EXERCISE —
Reproduce exactly the lines from the one containing "barium bismuth sulfide" through the last line of the records below, both included, and nothing else.

RECORDS TO PROCESS —
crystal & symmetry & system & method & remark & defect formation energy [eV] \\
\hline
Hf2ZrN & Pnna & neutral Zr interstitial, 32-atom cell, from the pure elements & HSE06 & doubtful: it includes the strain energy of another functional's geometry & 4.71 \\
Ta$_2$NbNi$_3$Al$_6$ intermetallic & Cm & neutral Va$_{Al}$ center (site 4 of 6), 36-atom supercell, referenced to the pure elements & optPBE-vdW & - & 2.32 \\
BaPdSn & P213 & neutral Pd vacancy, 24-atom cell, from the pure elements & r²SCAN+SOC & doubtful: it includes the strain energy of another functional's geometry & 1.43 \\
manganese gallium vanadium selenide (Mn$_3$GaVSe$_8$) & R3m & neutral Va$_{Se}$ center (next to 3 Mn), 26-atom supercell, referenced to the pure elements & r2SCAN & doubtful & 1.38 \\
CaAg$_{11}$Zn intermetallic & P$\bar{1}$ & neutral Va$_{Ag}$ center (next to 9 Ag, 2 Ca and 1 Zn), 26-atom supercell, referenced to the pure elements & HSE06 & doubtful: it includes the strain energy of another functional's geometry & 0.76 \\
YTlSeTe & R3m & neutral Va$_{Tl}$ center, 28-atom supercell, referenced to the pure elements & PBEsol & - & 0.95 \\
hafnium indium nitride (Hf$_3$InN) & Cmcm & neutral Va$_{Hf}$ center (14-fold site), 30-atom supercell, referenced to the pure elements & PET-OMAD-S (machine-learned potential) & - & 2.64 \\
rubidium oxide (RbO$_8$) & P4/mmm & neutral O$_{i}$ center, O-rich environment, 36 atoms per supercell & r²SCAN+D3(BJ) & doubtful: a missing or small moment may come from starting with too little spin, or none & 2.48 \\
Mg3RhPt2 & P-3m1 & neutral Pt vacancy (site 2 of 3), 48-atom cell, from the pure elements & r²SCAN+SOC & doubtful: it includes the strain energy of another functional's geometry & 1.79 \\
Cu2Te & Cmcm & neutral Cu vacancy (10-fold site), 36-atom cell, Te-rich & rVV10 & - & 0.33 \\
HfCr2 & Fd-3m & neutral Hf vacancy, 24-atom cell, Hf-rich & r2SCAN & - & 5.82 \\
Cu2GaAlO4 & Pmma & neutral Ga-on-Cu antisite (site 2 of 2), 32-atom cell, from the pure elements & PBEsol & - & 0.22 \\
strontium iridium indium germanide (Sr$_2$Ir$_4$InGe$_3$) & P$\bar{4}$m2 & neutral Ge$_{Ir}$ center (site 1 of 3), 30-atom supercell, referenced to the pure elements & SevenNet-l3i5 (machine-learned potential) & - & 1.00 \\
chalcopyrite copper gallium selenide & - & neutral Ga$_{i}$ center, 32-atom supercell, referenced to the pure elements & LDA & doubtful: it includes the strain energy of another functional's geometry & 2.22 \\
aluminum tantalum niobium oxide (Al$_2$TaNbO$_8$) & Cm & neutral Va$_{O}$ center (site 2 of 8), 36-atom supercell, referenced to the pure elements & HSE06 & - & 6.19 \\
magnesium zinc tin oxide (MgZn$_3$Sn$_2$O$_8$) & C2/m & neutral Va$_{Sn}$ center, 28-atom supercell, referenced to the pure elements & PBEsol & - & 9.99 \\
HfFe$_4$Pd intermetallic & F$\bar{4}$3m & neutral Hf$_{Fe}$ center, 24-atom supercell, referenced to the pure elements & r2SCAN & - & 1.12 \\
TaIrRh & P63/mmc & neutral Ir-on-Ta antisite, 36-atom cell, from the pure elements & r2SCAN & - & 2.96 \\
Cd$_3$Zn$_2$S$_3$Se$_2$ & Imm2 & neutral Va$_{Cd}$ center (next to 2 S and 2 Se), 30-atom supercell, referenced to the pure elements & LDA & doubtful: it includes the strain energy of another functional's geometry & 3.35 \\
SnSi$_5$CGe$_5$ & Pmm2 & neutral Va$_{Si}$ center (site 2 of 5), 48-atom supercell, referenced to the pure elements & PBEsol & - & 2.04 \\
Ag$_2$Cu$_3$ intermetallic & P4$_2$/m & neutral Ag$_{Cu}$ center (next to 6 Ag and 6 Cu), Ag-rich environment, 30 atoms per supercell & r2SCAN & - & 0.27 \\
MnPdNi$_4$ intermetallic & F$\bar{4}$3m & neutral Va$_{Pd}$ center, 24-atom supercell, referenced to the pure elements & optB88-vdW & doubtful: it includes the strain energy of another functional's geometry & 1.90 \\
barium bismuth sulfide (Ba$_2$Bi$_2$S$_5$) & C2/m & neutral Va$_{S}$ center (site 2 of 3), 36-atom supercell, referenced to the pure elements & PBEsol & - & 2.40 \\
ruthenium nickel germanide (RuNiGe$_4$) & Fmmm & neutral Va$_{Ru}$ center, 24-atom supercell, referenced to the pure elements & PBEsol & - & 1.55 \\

OUTPUT OF THE TASK —
barium bismuth sulfide (Ba$_2$Bi$_2$S$_5$) & C2/m & neutral Va$_{S}$ center (site 2 of 3), 36-atom supercell, referenced to the pure elements & PBEsol & - & 2.40 \\
ruthenium nickel germanide (RuNiGe$_4$) & Fmmm & neutral Va$_{Ru}$ center, 24-atom supercell, referenced to the pure elements & PBEsol & - & 1.55 \\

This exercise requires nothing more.